Exercise directions:
This exercise requires an exact copy of each line from the one containing "magnetons per atom" down to the last line below.

Records to use:
Calculated properties

crystal	symmetry	case	theory	remark	result
Ba2MgTe3	Pnma, No. 62	-	HSE06, with r²SCAN's spin-orbit correction	-	calculated band gap energy Eg of the photodiode material 2.06 eV
BiLa2Te	I41/amd, No. 141	-	r²SCAN+rVV10	-	mean atomic volume 35 A^3/atom
Ba7Bi3O2	I4/mmm, No. 139	-	Meep, on r²SCAN	-	wire-grid extinction ratio (ER) at λ = 365 nm 22.7 dB; wire-grid polarizer transmittance at 365 nm 67 %
ordered Ga0.5Al0.5N	Pna21, No. 33	-	HSE06 hybrid DFT	-	calculated E_gap 4.4 eV
ordered Ga0.2Al0.8Sb	Imm2, No. 44	-	r²SCAN+rVV10	-	calculated density 4.50 g/cc; decomposition energy ΔEd (compound minus competing phases) 1 meV per atom; E_coh 3.43 eV/atom
O6Ru2Y	P-31m, No. 162	-	r2SCAN meta-GGA	-	total magnetic moment per atom 0.0 Bohr magnetons per atom
BiInO8Ta2(0 1 0) slab	P-1, No. 2	-	r2SCAN meta-GGA	-	specific surface energy 0.9 J/m²
Ca6Sn2NF	Fm-3m	temperature: 300, grain: 20	Boltzmann equation in r²SCAN	-	BTE-calculated mean phonon thermal conductivity κph at 300 K using the r²SCAN functional 3.48 W/(m K); smallest eigenvalue of the κL tensor at 300 K (r2SCAN-BTE) 3.48 W/(m K); anisotropy factor κ_lat(max)/κ_lat(min) at T = 300 K from the BTE with the r2SCAN meta-GGA 1.00; mean relative phonon linewidth at 300 K (BTE, r2SCAN) 2.47 %; wave-like tunneling fraction of the lattice thermal conductivity at 300 K from the Boltzmann transport equation with r2SCAN 8.43 %; average lattice thermal conductivity at 300 K for a grain size of 20 nm (BTE, r2SCAN) 1.96 W/(m K)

Task response:
O6Ru2Y	P-31m, No. 162	-	r2SCAN meta-GGA	-	total magnetic moment per atom 0.0 Bohr magnetons per atom
BiInO8Ta2(0 1 0) slab	P-1, No. 2	-	r2SCAN meta-GGA	-	specific surface energy 0.9 J/m²
Ca6Sn2NF	Fm-3m	temperature: 300, grain: 20	Boltzmann equation in r²SCAN	-	BTE-calculated mean phonon thermal conductivity κph at 300 K using the r²SCAN functional 3.48 W/(m K); smallest eigenvalue of the κL tensor at 300 K (r2SCAN-BTE) 3.48 W/(m K); anisotropy factor κ_lat(max)/κ_lat(min) at T = 300 K from the BTE with the r2SCAN meta-GGA 1.00; mean relative phonon linewidth at 300 K (BTE, r2SCAN) 2.47 %; wave-like tunneling fraction of the lattice thermal conductivity at 300 K from the Boltzmann transport equation with r2SCAN 8.43 %; average lattice thermal conductivity at 300 K for a grain size of 20 nm (BTE, r2SCAN) 1.96 W/(m K)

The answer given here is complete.